Work to complete: Word for word, repeat the lines of the records from the one containing "nm (ε2) 2.1" through the last line, both included.

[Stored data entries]

★ ★ ★ ★ ★ ★ ★

First-principles data

formula  symmetry  measured  method  result
PbSnS3  Pnma  density = 6.01 g/cm³ (orthorhombic, calculated from X-ray cell)  r2SCAN+rVV10  energy above hull 0.0 meV/atom; cohesive energy 3.76 eV/atom; density 5.96 g/cm³; formation energy with spin-orbit coupling -0.549 eV/atom
NiMn$_2$O$_8$  No. 147  -  r2SCAN+U+rVV10  bulk over shear modulus 1.15; longitudinal sound speed 4.04 km/s; transverse sound speed 2.56 km/s; mean sound speed 2.82 km/s; Debye temperature 356 K; minimum lattice thermal conductivity 0.92 W/(m K)
CaNi$_6$Si$_4$  No. 187  -  r2SCAN  field gradient Vzz (Ca) -1.50 ×10²¹ V/m²; field gradient's asymmetry (Ca) 0.00; quadrupole coupling size (Ca) 1.48 MHz; highest NQR line (Ca) 0.317 MHz
As3Se2  R-3m  -  r2SCAN+rVV10  states at the Fermi level per eV per atom of its element (As 4s) 0.10; states at the Fermi level per eV per atom of its element (As 4p) 0.17; states at the Fermi level per eV per atom of its element (Se 4p) 0.58
Pd$_3$Pb$_2$Te$_2$  No. 59  -  HSE06  computed band gap with spin-orbit coupling 0.00 eV
CaLaTe2  R-3m  -  r2SCAN+rVV10  permittivity at 633 nm (ε1) 3.4; permittivity at 633 nm (ε2) 2.1
Au$_3$NbTe$_2$Se$_2$  No. 35  -  r2SCAN+rVV10  energy above hull 129 meV/atom; cohesive energy 3.87 eV/atom; density 8.02 g/cm³; formation energy with spin-orbit coupling -0.288 eV/atom
Ni6Si2P  P-62m  -  r2SCAN  elastic constant (C11) 328 GPa; elastic constant (C12) 156 GPa; elastic constant (C13) 198 GPa; elastic constant (C33) 209 GPa; elastic constant (C44) 116 GPa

★ ★ ★ ★ ★ ★ ★

Solved problem:
CaLaTe2  R-3m  -  r2SCAN+rVV10  permittivity at 633 nm (ε1) 3.4; permittivity at 633 nm (ε2) 2.1
Au$_3$NbTe$_2$Se$_2$  No. 35  -  r2SCAN+rVV10  energy above hull 129 meV/atom; cohesive energy 3.87 eV/atom; density 8.02 g/cm³; formation energy with spin-orbit coupling -0.288 eV/atom
Ni6Si2P  P-62m  -  r2SCAN  elastic constant (C11) 328 GPa; elastic constant (C12) 156 GPa; elastic constant (C13) 198 GPa; elastic constant (C33) 209 GPa; elastic constant (C44) 116 GPa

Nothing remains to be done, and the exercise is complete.